About this exercise: The answer must consist only of the lines from the line with "N -1.417 -6.237 3.359" to the line with "C 1.087 -13.756 5.904", both included, exactly as they stand below.

Extracted data:
Relaxed point defects in C2B7N7 (Cm)

Each is one defect in a periodic cell, named by the atoms that it adds and removes. Nearby atoms may have rearranged, and its site needn't be the most stable one. Unless it was free, the lattice is the bulk crystal's, which may come from another functional.

One B vacancy (B62C18N63, charge +1), loosely relaxed in r2SCAN+rVV10:
143
Lattice="3.8211 0 7.834 -8.8023 0 4.1344 1.9105 -14.9845 3.917" pbc="T T T"
C -0.54 -0.002 1.283
N -0.578 -2.458 1.369
B -0.857 -3.729 2.045
C -0.832 -1.231 1.981
C -1.375 -1.218 3.281
N -1.417 -6.237 3.359
N -1.414 -3.748 3.369
N -5.008 -1.244 3.485
C -1.64 0 3.938
B 1.904 -12.482 3.96
B -1.686 -9.984 4.011
B 1.88 -9.989 3.985
B -1.694 -7.489 4.02
B 1.868 -7.501 3.989
B -1.69 -4.999 4.032
B 1.872 -5.008 4.001
B -1.682 -2.504 4.015
B 1.897 -2.516 4.006
B 1.912 -0.012 3.981
B -5.278 -4.984 4.137
B -5.285 -2.458 4.168
N 1.34 -12.526 5.3
N -2.24 -9.977 5.343
N 1.32 -10.011 5.312
N -2.252 -7.479 5.349
N 1.308 -7.502 5.318
N 1.312 -5.002 5.33
N 1.344 -2.505 5.336
C -2.206 0.001 5.271
N 1.368 -0.005 5.315
N -2.182 -12.464 5.355
N -2.247 -4.972 5.359
N -2.245 -2.457 5.356
N -6.06 -0.074 5.435
N -5.827 -7.506 5.461
N -5.824 -5.012 5.468
N -5.832 -2.534 5.483
C 1.087 -13.756 5.904
B 1.051 -11.257 5.98
B -2.475 -11.227 6.023
B 1.039 -8.752 5.98
B -2.52 -8.732 6.014
B 1.032 -6.251 5.99
B -2.522 -6.232 6.021
B -2.523 -3.728 6.032
B 1.048 -3.748 5.998
C -2.5 -1.23 5.966
B 1.085 -1.247 5.99
B -2.37 -13.718 6.069
B -6.095 -8.755 6.126
B -6.101 -6.259 6.133
B -6.095 -3.773 6.144
B -6.138 -1.284 6.114
C 0.548 -13.765 7.204
N 0.494 -11.236 7.305
N -3.07 -8.74 7.345
N 0.482 -8.743 7.309
N 0.473 -6.241 7.318
N 0.48 -3.733 7.329
C -3.038 -1.217 7.267
N 0.517 -1.243 7.315
N -2.656 -13.657 7.433
N -3.022 -11.24 7.355
N -3.076 -6.24 7.351
N -3.075 -3.748 7.359
N -6.637 -11.237 7.452
N -6.654 -8.749 7.455
N -6.659 -6.255 7.463
N -6.647 -3.765 7.473
N -6.626 -1.273 7.483
B 0.235 -12.48 7.948
B 3.813 -12.502 7.855
B 3.791 -9.997 7.853
B 3.793 -7.495 7.866
B 3.797 -5.003 7.878
B 3.803 -2.507 7.859
B -3.231 -12.517 8.047
B -3.325 -9.995 8.015
B 0.216 -9.984 7.974
B -3.347 -7.494 8.014
B 0.204 -7.491 7.978
B -3.349 -5.001 8.023
B 0.201 -4.986 7.984
B -3.338 -2.505 8.006
B 0.215 -2.474 7.996
N 3.266 -12.494 9.194
N 3.236 -9.988 9.184
N 3.234 -7.483 9.194
N 3.24 -4.973 9.206
N -3.888 -12.509 9.33
N -0.312 -12.524 9.295
N -3.89 -9.995 9.34
N -0.334 -10.006 9.304
N -3.901 -7.487 9.344
N -0.352 -7.493 9.306
N -0.359 -4.981 9.312
N -3.897 -2.458 9.348
N -0.356 -2.465 9.334
C -3.851 -0.002 9.266
N -3.901 -4.975 9.352
B 2.977 -11.239 9.85
C -0.574 -13.752 9.892
B 3.009 -13.737 9.882
B 2.96 -8.737 9.853
B 2.963 -6.235 9.865
B -4.193 -13.773 9.955
B -4.17 -11.256 9.992
B -0.598 -11.253 9.974
B -4.174 -8.744 10.005
B -0.616 -8.746 9.97
B -4.175 -6.238 10.013
B -0.629 -6.237 9.972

Problem solution:
N -1.417 -6.237 3.359
N -1.414 -3.748 3.369
N -5.008 -1.244 3.485
C -1.64 0 3.938
B 1.904 -12.482 3.96
B -1.686 -9.984 4.011
B 1.88 -9.989 3.985
B -1.694 -7.489 4.02
B 1.868 -7.501 3.989
B -1.69 -4.999 4.032
B 1.872 -5.008 4.001
B -1.682 -2.504 4.015
B 1.897 -2.516 4.006
B 1.912 -0.012 3.981
B -5.278 -4.984 4.137
B -5.285 -2.458 4.168
N 1.34 -12.526 5.3
N -2.24 -9.977 5.343
N 1.32 -10.011 5.312
N -2.252 -7.479 5.349
N 1.308 -7.502 5.318
N 1.312 -5.002 5.33
N 1.344 -2.505 5.336
C -2.206 0.001 5.271
N 1.368 -0.005 5.315
N -2.182 -12.464 5.355
N -2.247 -4.972 5.359
N -2.245 -2.457 5.356
N -6.06 -0.074 5.435
N -5.827 -7.506 5.461
N -5.824 -5.012 5.468
N -5.832 -2.534 5.483
C 1.087 -13.756 5.904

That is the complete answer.